• **Aim of the exercise**: Report how many lines of the material contain the string "method". Add nothing beyond the number.

*** Records shown

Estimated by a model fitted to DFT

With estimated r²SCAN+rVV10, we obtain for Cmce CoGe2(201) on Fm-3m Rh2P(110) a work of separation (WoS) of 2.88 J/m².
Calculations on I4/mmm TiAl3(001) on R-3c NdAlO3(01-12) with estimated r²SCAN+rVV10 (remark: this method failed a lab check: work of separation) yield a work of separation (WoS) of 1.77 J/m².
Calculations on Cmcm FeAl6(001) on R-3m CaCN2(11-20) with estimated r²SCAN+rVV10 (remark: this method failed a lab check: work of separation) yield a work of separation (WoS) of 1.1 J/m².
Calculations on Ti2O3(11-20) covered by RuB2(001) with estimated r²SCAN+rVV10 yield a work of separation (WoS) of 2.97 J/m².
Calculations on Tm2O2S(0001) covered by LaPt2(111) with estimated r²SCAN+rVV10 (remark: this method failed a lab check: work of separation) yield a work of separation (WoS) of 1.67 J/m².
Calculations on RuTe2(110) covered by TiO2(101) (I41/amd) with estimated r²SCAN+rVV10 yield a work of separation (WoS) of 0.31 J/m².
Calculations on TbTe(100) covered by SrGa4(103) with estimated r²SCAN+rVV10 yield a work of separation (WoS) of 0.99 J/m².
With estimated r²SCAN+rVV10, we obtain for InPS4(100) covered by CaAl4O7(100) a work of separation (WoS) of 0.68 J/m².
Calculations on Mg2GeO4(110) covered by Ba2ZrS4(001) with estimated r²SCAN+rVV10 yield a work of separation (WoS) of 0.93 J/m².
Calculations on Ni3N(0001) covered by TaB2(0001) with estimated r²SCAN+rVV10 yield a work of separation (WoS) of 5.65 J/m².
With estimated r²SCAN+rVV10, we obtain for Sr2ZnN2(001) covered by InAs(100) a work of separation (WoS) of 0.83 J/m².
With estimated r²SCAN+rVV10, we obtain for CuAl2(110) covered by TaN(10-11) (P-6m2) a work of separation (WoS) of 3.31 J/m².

******
*** Records shown

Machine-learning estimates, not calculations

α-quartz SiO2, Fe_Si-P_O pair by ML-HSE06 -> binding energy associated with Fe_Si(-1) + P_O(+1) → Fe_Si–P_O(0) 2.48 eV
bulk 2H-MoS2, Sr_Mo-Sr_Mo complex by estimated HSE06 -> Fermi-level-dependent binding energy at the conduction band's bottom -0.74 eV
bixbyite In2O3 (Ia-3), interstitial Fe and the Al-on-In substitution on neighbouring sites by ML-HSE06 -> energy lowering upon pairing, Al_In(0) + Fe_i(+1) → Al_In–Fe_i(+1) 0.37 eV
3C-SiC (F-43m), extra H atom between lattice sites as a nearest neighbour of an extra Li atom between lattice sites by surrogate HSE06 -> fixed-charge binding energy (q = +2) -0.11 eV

******

• **Written reply**: 3